> [DESCRIPTION OF THE TASK]
Which lines run from the line with "24.44 meV atom⁻¹" through the line with "11.02 meV atom⁻¹" in the entries below? Print them exactly, both ends included, and nothing more.

#### EXERCISE DATA ####

DFT results

Crystal  Space group  Method  Result
Si₅Ge₃  P4̄3m  SCAN  ω_max(Γ) of the simulation cell 475.3 cm^-1; enthalpy of mixing ΔH_mix with respect to pure Fd3̄m germanium and Fd3̄m silicon 24.44 meV atom⁻¹
ScInAlGaN4  P2/m  DFT-PBEsol  ω_max(Γ) of the simulation cell 637.1 cm^-1; mixing energy relative to ScInAl₂N₄ and ScInGa₂N₄ in the P2/m structure 11.02 meV atom⁻¹
Ge₂CSi₇  Cm  GFN1-xTB (tight binding)  ω_max(Γ) of the simulation cell 603.8 cm^-1; mixing energy relative to Ge₃Si₇ and C₃Si₇ in the Imm2 structure 28.99 meV atom⁻¹
ScTiN₂  P4/mmm  PET-OMat-S (machine-learned potential)  ω_max(Γ) of the simulation cell 579.9 cm^-1; mixing energy relative to ScN and TiN in the Fm3̄m structure 31.28 meV atom⁻¹
rock-salt SrS  Fm-3m  DFT (r2SCAN)  ω_max(Γ) of the simulation cell 222.9 cm^-1
Zn₄Se₃S  P4̄3m  DFT-PBEsol  ω_max(Γ) of the simulation cell 286.8 cm^-1; mixing energy relative to ZnS and ZnSe in the F4̄3m structure 7.297 meV atom⁻¹
Si₂SnGe  P4̄m2  PW91  ω_max(Γ) of the simulation cell 367.8 cm^-1
Cs2Au2I5Br  Fmm2  SevenNet-l3i5 (machine-learned potential)  ω_max(Γ) of the simulation cell 187.2 cm^-1; mixing energy relative to CsAuBr₃ and CsAuI₃ in the I4/mmm structure -0.327 meV atom⁻¹
InGa₂Al₃N₆  P31m  r²SCAN+D3(BJ)  ω_max(Γ) of the simulation cell 731.3 cm^-1; mixing energy relative to GaAlN₂ and InAlN₂ in the P3m1 structure -8.912 meV atom⁻¹
zincblende zinc(II) selenide  F4̄3m  MACE-MPA-0 (machine-learned potential)  ω_max(Γ) of the simulation cell 196.8 cm^-1
HfSnGe3SiN8  Pm  PET-MAD-S 1.6 (machine-learned potential)  ω_max(Γ) of the simulation cell 941.8 cm^-1; mixing energy relative to Sn₂Ge₃SiN₈ and Hf₂Ge₃SiN₈ in the Pm structure 1.690 meV atom⁻¹
Ti₂NbVO₈  Immm  SevenNet-l3i5 (machine-learned potential)  ω_max(Γ) of the simulation cell 766.3 cm^-1; mixing energy relative to TiVO₄ and TiNbO₄ in the Cmmm structure -81.90 meV atom⁻¹
Ge₂BiSbTe₂Se₃  Cm  MACE-MPA-0 (machine-learned potential)  ω_max(Γ) of the simulation cell 178.7 cm^-1
AgCl (silver(I) chloride)  F4̄3m  revPBE  ω_max(Γ) of the simulation cell 188.5 cm^-1
zincblende aluminum arsenide  F4̄3m  GFN1-xTB (tight binding)  ω_max(Γ) of the simulation cell 352.6 cm^-1
RuTeSe  P2₁3  PET-OMat-S (machine-learned potential)  ω_max(Γ) of the simulation cell 240.9 cm^-1; mixing energy relative to RuTe₂ and RuSe₂ in the Pa3̄ structure 7.251 meV atom⁻¹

####

> [ANSWER TO THE EXERCISE]
Si₅Ge₃  P4̄3m  SCAN  ω_max(Γ) of the simulation cell 475.3 cm^-1; enthalpy of mixing ΔH_mix with respect to pure Fd3̄m germanium and Fd3̄m silicon 24.44 meV atom⁻¹
ScInAlGaN4  P2/m  DFT-PBEsol  ω_max(Γ) of the simulation cell 637.1 cm^-1; mixing energy relative to ScInAl₂N₄ and ScInGa₂N₄ in the P2/m structure 11.02 meV atom⁻¹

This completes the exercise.